--- ACTIVITY ---
If a line below contains the string "mean", copy it out.

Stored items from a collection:
——————

First-principles data

Compound	Case	Functional	Remark	Result
unsupported 6-cation-layer Hf₀.₅Zr₀.₅O₂ (001) slab cleaved from the monoclinic P21/c phase	Hf and Zr in alternate planes, with 1 × (3 O replaced by 2 N) on each face per 27 Å² cell	r2SCAN+rVV10	the same calculation in HSE06 missed its lab check; the k-mesh can miss a band edge	ionisation energy (from the bulk band edge, face with the higher vacuum level) 8.03 eV; ionisation energy (from the bulk band edge, face with the lower vacuum level) 7.95 eV
unsupported 8-cation-layer ZrO₂ (011) slab cleaved from the monoclinic P21/c phase	with 1 × (O replaced by 2 Cl) on each face per 38 Å² cell	r2SCAN+rVV10	the same calculation in HSE06 missed its lab check; the k-mesh can miss a band edge	ionisation energy (from the bulk band edge, mean of both faces) 8.74 eV
rhombohedral HfO₂ (111) slab model (space group R3, No. 146, 4 cation layers, no substrate)	indexed on a 5.1 × 5.1 × 5.1 Å cell, bare, faces named by its polarization as cut	one-shot HSE06 on r2SCAN+rVV10 orbitals and geometries	not checked against measurements; the film left that phase as it relaxed, and what it became depends on the search; the k-mesh can miss a band edge	ionisation energy (polarization's positive face) 6.23 eV; ionisation energy (polarization's negative face) 8.03 eV; electron affinity (polarization's positive face) 1.71 eV; electron affinity (polarization's negative face) 3.51 eV; calculated band gap (counting any surface states) 4.52 eV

Calculated properties

Q: What does r²SCAN-L give for YNbAl$_4$ (space group F-43m, #216)?
A: The formation energy is -0.44 eV per atom.

Q: What does HSE06 give for TiCu$_2$Sb (space group P4/mmm, #123)?
A: The formation energy is -0.21 eV per atom.

Q: What does r²SCAN+SOC give for Rb$_4$PdPtH$_4$ (space group Cmmm, #65)?
A: The formation energy is -0.31 eV per atom.

Q: What does PBEsol give for AgAsO$_3$ (space group C2/m, #12)?
A: The formation energy is -0.91 eV per atom.

Q: What does WC give for YNi$_3$Cu$_2$ (space group P6/mmm, #191)?
A: The formation energy is -0.29 eV per atom.

Task: estimate the mBEEF result for Ni$_5$In (space group C2/m, #12) (remark: doubtful: it includes the strain energy of another functional's geometry).
Answer: formation energy 0.00 eV per atom

Task: estimate the HSE06 result for AgInSe$_2$O$_8$ (space group C2/m, #12).
Answer: formation energy -0.83 eV per atom

Task: estimate the r2SCAN result for NaAgLiRhH$_6$ (space group F-43m, #216).
Answer: formation energy -0.24 eV per atom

Calculations on rhombohedral Sb2Ga2PAs3 (space group No. 160) with DFT-PBEsol yield a formation energy of 0.05 eV per atom.
With DFT-PBE, we obtain for monoclinic YAl2InN4 (space group No. 10) (remark: doubtful: it includes the strain energy of another functional's geometry) a formation energy of -0.76 eV per atom.
Calculations on orthorhombic ordered Si0.5Ge0.125Sn0.375 (space group No. 35) with DFT (r2SCAN) yield a formation energy of 0.14 eV per atom.
With DFT-PBE, we obtain for V4MnSb2 (space group I4/mcm) a formation energy of -0.09 eV per atom.
With DFT-PBE, we obtain for orthorhombic Mn2AlGa2 (space group No. 65) a formation energy of -0.07 eV per atom.
Calculations on CaIrO3-type Ga2O3 with DFT-PBE (remark: doubtful: it includes the strain energy of another functional's geometry) yield a formation energy of -1.50 eV per atom. As measured, Ga2O3 (C2/m) has a formation enthalpy of -1083.3 kJ/mol (298 K).
With SevenNet-0 (machine-learned potential), we obtain for RuAu4 (space group R-3m) a formation energy of 0.22 eV per atom.
Calculations on trigonal ordered W0.5Mo0.5N (space group No. 156) (P3m1 ordering, 6% unlike pairs) with SCAN (remark: doubtful: it includes the strain energy of another functional's geometry) yield a formation energy of -0.36 eV per atom.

Simulation summary

crystal; symmetry; system; method; remark; result
Na4AgCl5; C2/m, #12; sulfur atom occupying a chlorine lattice site (site 3 of 3), 1 in 15; DFT (PBE); -; "net spin moment of the cell 0.999 μB; largest spin moment on one atom 0.200 μB"
rocksalt LaSb; -; (001) surface, 9.8 Å film; rev-vdW-DF2; doubtful; density of states within about 0.2 eV of the Fermi level 0.117 states/eV per atom
fcc Sn; -; (111) surface, 8.2 Å film; DFT (PBE); -; density of states within about 0.2 eV of the Fermi level 0.584 states/eV per atom
Si4GeC3; P-43m, #215; neutral antisite germanium on the silicon sublattice, 32-atom cell, from the pure elements; DFT (PBE); doubtful: it includes the strain energy of another functional's geometry; defect formation energy 0.90 eV
Ti2CrN3; P-3m1, #164; tungsten atom occupying a titanium lattice site, 25% W; DFT (PBE); -; "lattice constant a 2.992 Å; lattice constant c 7.317 Å; mean distance from the doped site to its 6 nearest neighbours 2.175 Å; change in volume per atom 1.394 %"
Cu2FeSnS4; Fmm2, #42; antimony atom occupying a tin lattice site, 1 in 4; DFT (PBEsol); doubtful; "net spin moment of the cell 0.183 μB; largest spin moment on one atom 2.915 μB"
HfTe2; C2/m, #12; -; r²SCAN+rVV10; -; density of states within about 0.4 eV of the Fermi level 0.226 states/eV per atom
Ga2Al2Sb3As; Fmm2, #42; -; DFT (PBE); -; energy of formation -0.22 eV/atom
PbSnSSe; R3m, #160; -; DFT (PBEsol); -; "lattice constant a 4.185 Å; lattice constant c 20.50 Å; density 7.000 g/cm³; mean distance to the nearest neighbour 2.923 Å; shortest distance between two atoms 2.887 Å"
W2Se3Te; -; 2D sheet; DFT (r2SCAN); -; hole mass (harmonic mean over directions) 0.432 m_e
Li3PSe4; I-42m; Pb substituting for Li (site 2 of 2), 1 in 12; DFT (r2SCAN); doubtful: it includes the strain energy of another functional's geometry; substitution energy 3.13 eV
GeCrTe3; -; 2D sheet; DFT (PBEsol); -; electron affinity 4.69 eV
SnSb2Te4; R-3m, #166; 2D sheet, 1 layer; DFT (LDA); -; ionization energy 5.00 eV
KHgAs; P63/mmc, #194; gallium atom occupying a mercury lattice site, 1 in 8; DFT (PBEsol); doubtful: the moment doesn't fit the electron count, so bands are partly filled on this k-mesh; "net spin moment of the cell 0.551 μB; largest spin moment on one atom 0.047 μB"
LiBS2; I-42d, #122; -; DFT (PBEsol); -; energy of formation -0.85 eV/atom
Ru3Co2NiAl6; P-3m1; (10-10) surface, 10.7 Å film; DFT (PBEsol); -; net moment 0.06 μB/atom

Simulation summary

gas-phase reaction MoOCl4 + N2H4 → MoO(NH2NH)Cl3 + HCl
functional: r2SCAN-D4//ωB97X-D3(BJ)
remark: the same calculation in ωB97M-V missed its lab check on activation energies
ΔH‡(298 K) relative to separated reactants on the singlet surface: -38.1 kJ mol⁻¹

gas-phase dissociative ionization e⁻ + ScH(OMe)2 → Sc(OMe)2⁺ + H + 2 e⁻
functional: CCSD(T)//ωB97X-D3(BJ)
remark: not checked against measurements
thermodynamic threshold (T = 0 K): 8.85 eV

the reaction Al(Me-amd)I* → Al(Me-amd)* + I* on Al/Co-terminated CoAl(110), Me-amd: N,N'-dimethylacetamidinate
functional: r2SCAN+rVV10//rev-vdW-DF2
remark: this method puts whole depositions too far uphill; a bond is so stretched that an adsorbate may be little more than its pieces; the slab's lower magnetic state isn't used
reaction energy for separately adsorbed reactants and products: -0.04 eV

gas-phase protolysis Rh(CH2CHCHCH2)Cp + HCOOH → Rh(CH2CHCHCH2)(HCOO) + CpH
functional: r2SCAN-D4//ωB97X-D3(BJ)
remark: the same calculation in ωB97M-V missed its lab check on transition metals' reaction enthalpies
heat of reaction ΔH at 298 K: 93.2 kJ mol⁻¹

First-principles data

Task: estimate the PBEsol result for Mo4Ni3 (P6/mmm).
Answer: bulk modulus 271 GPa

Task: estimate the HSE06 result for tetragonal MgPd4Zn3 (P4/mmm).
Answer: bulk modulus 132 GPa

Task: estimate the PBEsol result for Ni2AlP (P21/c).
Answer: bulk modulus 167 GPa

Task: estimate the HSE06 result for monoclinic Sr2Cu2Zn (C2/m).
Answer: bulk modulus 30 GPa

Task: estimate the PET-OMAD-S (machine-learned potential) result for Sr2ZnNAs (P21/m).
Answer: bulk modulus 53 GPa

Q: What does PBEsol give for Sc2Ni6Si (C2/m)?
A: The bulk modulus is 169 GPa.

Task: estimate the PBEsol result for tetragonal Rh2ZnIn2 (P4/mbm).
Answer: bulk modulus 145 GPa

Q: What does SevenNet-l3i5+D3(BJ) (machine-learned potential) give for chalcopyrite AgAlS2 (I-42d)?
A: The bulk modulus is 72 GPa.

Q: What does MACE-MPA-0 (machine-learned potential) give for triclinic Mg3MnSn2Br18 (P-1)?
A: The bulk modulus is 17 GPa.

Q: What does MACE-MPA-0 (machine-learned potential) give for tetragonal Ca5Ga (P4/mmm)?
A: The bulk modulus is 20 GPa.

Task: estimate the r2SCAN result for orthorhombic BaCuGa2 (Cmcm).
Answer: bulk modulus 52 GPa

Task: estimate the PBEsol result for Ge2SnTe4 (C2/m).
Answer: bulk modulus 38 GPa

Task: estimate the r2SCAN result for HfTiAu2 (C2/m).
Answer: bulk modulus 148 GPa

Q: What does HSE06 give for monoclinic BaSrCuSi2O7 (P21)?
A: The bulk modulus is 92 GPa.

Task: estimate the rVV10 result for rhombohedral CrSb3S8 (R-3m).
Answer: bulk modulus 37 GPa

Task: estimate the r2SCAN result for cubic Zn3PbSe4 (Pm-3m).
Answer: bulk modulus 68 GPa

Q: What does PET-OMAD-S (machine-learned potential) give for tetragonal Ba4CaAg (P4/mmm)?
A: The bulk modulus is 12 GPa.

Task: estimate the r2SCAN result for monoclinic Ti5MnIr6 (P2/m) (remark: not the ground state).
Answer: bulk modulus 236 GPa

Q: What does SevenNet-l3i5 (machine-learned potential) give for orthorhombic Ir2Ni5Ga (Fmmm)?
A: The bulk modulus is 226 GPa.

Task: estimate the r2SCAN result for monoclinic Cs2Ga2AsPO (Cm).
Answer: bulk modulus 32 GPa

Task: estimate the PBEsol result for Hf2Ta2CN3 (P-3m1).
Answer: bulk modulus 313 GPa

Task: estimate the PET-OMat-S (machine-learned potential) result for orthorhombic Cu2AsSe2S (Cmc21).
Answer: bulk modulus 48 GPa

Task: estimate the SevenNet-l3i5 (machine-learned potential) result for tetragonal TaNbW4Mo2 (P-4m2).
Answer: bulk modulus 272 GPa

Task: estimate the PBEsol result for TiIrO4 (I41md).
Answer: bulk modulus 260 GPa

The (110) surface of AlN (F-43m) (13.9 Å film) was studied in HSE06@PBE, where its CBM depth below vacuum equals 2.6 eV. When AlN (P63mc) is measured, the electron affinity is 1.9 eV. A (11-20) slab of AlBN2 (P3m1) (film thickness 5.7 Å) was studied in DFT-PBE, where its CBM depth below vacuum equals 2.7 eV. The (001) surface of LiNbO3 (C2/c) (9.8 Å film) was studied in r²SCAN+D3(BJ)-ATM, where its CBM depth below vacuum equals 3.3 eV. Experiment gives LiNbO3 (R3c) an electron affinity of 1.5 eV. The (100) surface of HfMoO5 (Pmn21) (9.6 Å film) was studied in PBE0@PBE, where its CBM depth below vacuum equals 4.6 eV. A (110) slab of CdTe (film thickness 11.7 Å) was studied in HSE06@PBE, where its CBM depth below vacuum equals 3.8 eV. In experiments on CdTe (zinc blende, F-43m), the electron affinity is 4.3 eV. Within DFT-PBE, a sheet of HfSSe (P3m1) (3 layers thick) is found to have a CBM depth below vacuum of 5.2 eV. Within DFT (LDA), the (110) surface of AlTaO4 (C2/m) (7.2 Å film) is found to have a CBM depth below vacuum of 3.6 eV. A (001) slab of KAgSiO3 (C2/c) (film thickness 5.0 Å) was studied in DFT-PBEsol, where its CBM depth below vacuum equals 1.9 eV. Within DFT-HSE06, the (100) surface of Al3PAs2 (I-4m2) (7.9 Å film) is found to have a CBM depth below vacuum of 4.1 eV. A (10-10) slab of B4 MgO (film thickness 11.4 Å) was studied in PBEsol+D3(BJ), where its CBM depth below vacuum equals 2.7 eV. In the lab, MgO (Fm-3m) shows an electron affinity of 1 eV. Within DFT-PBEsol, a (11-20) slab of Cd2SSe (P3m1) (film thickness 4.2 Å) is found to have a CBM depth below vacuum of 3.8 eV. Within HSE06@PBE, a sheet of Al2Cl5F (remark: doubtful) is found to have a CBM depth below vacuum of 2.0 eV.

——————

--- RESULT OF THIS TASK ---
unsupported 8-cation-layer ZrO₂ (011) slab cleaved from the monoclinic P21/c phase	with 1 × (O replaced by 2 Cl) on each face per 38 Å² cell	r2SCAN+rVV10	the same calculation in HSE06 missed its lab check; the k-mesh can miss a band edge	ionisation energy (from the bulk band edge, mean of both faces) 8.74 eV
Ti2CrN3; P-3m1, #164; tungsten atom occupying a titanium lattice site, 25% W; DFT (PBE); -; "lattice constant a 2.992 Å; lattice constant c 7.317 Å; mean distance from the doped site to its 6 nearest neighbours 2.175 Å; change in volume per atom 1.394 %"
PbSnSSe; R3m, #160; -; DFT (PBEsol); -; "lattice constant a 4.185 Å; lattice constant c 20.50 Å; density 7.000 g/cm³; mean distance to the nearest neighbour 2.923 Å; shortest distance between two atoms 2.887 Å"
W2Se3Te; -; 2D sheet; DFT (r2SCAN); -; hole mass (harmonic mean over directions) 0.432 m_e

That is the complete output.